Task requirements —
Go through the entries below from the first line and transcribe each one exactly, ending with the line that contains "diuranium trinitride (U2N3)".

Given data —
Calculated properties

LaRu [P63/mmc], (11-20) face, t_film = 7.3 Å | HSE | calculated band gap: 0.00 eV
wolframite-type indium orthovanadate, Br incorporated on the O sublattice (Br_O) (2-fold site), sublattice concentration 1/16 | HSE | calculated largest E_g near the Fermi energy: 2.663 eV | calculated energy gap between occupied and unoccupied states: 2.663 eV | net spin magnetic moment per cell: 1 Bohr magnetons | largest single-site spin moment (m_max): 0.819 Bohr magnetons
Ca3CuIn3Si2 [P-62m], (10-10) surface, 12.5 Å film | LDA (remark: doubtful: it includes the strain energy of another functional's geometry) | E_surf: 1.01 J/m2
diuranium trinitride (U2N3) [P-3m1], (10-11) face, t_film = 8.3 Å | r²SCAN | electronic DOS in a window of about ±0.2 eV centered on the Fermi energy: 0.563 states/eV per atom | spin polarization ratio near the Fermi energy: 100 % | largest single-site spin moment (m_max): 1.353 Bohr magnetons
RbMgCrF6 [P312], (11-20) face, t_film = 5.2 Å | PBEsol+DMFT | largest persistent d-electron local moment in the paramagnet: 2.911 Bohr magnetons | largest instantaneous d-shell magnetic moment: 2.993 Bohr magnetons
RbK2Mn2F7 [I4/mmm], Fe substituting for Mn, 1 in 4 | SCAN+rVV10 (remark: not the ground state; doubtful: it includes the strain energy of another functional's geometry) | substitution energy: 1.42 eV
NbW2MoS8 [P1], Bi incorporated on the W sublattice (BiW) (site 1 of 2), sublattice concentration 1/6 | TM (remark: doubtful: it includes the strain energy of another functional's geometry) | substitution energy: 4.66 eV
SrRh4Si3 [P4/mmm], neutral Si interstitial, 32-atom cell, from the pure elements | HSE (remark: doubtful: it includes the strain energy of another functional's geometry) | E_f: -1.45 eV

Task result —
Calculated properties

LaRu [P63/mmc], (11-20) face, t_film = 7.3 Å | HSE | calculated band gap: 0.00 eV
wolframite-type indium orthovanadate, Br incorporated on the O sublattice (Br_O) (2-fold site), sublattice concentration 1/16 | HSE | calculated largest E_g near the Fermi energy: 2.663 eV | calculated energy gap between occupied and unoccupied states: 2.663 eV | net spin magnetic moment per cell: 1 Bohr magnetons | largest single-site spin moment (m_max): 0.819 Bohr magnetons
Ca3CuIn3Si2 [P-62m], (10-10) surface, 12.5 Å film | LDA (remark: doubtful: it includes the strain energy of another functional's geometry) | E_surf: 1.01 J/m2
diuranium trinitride (U2N3) [P-3m1], (10-11) face, t_film = 8.3 Å | r²SCAN | electronic DOS in a window of about ±0.2 eV centered on the Fermi energy: 0.563 states/eV per atom | spin polarization ratio near the Fermi energy: 100 % | largest single-site spin moment (m_max): 1.353 Bohr magnetons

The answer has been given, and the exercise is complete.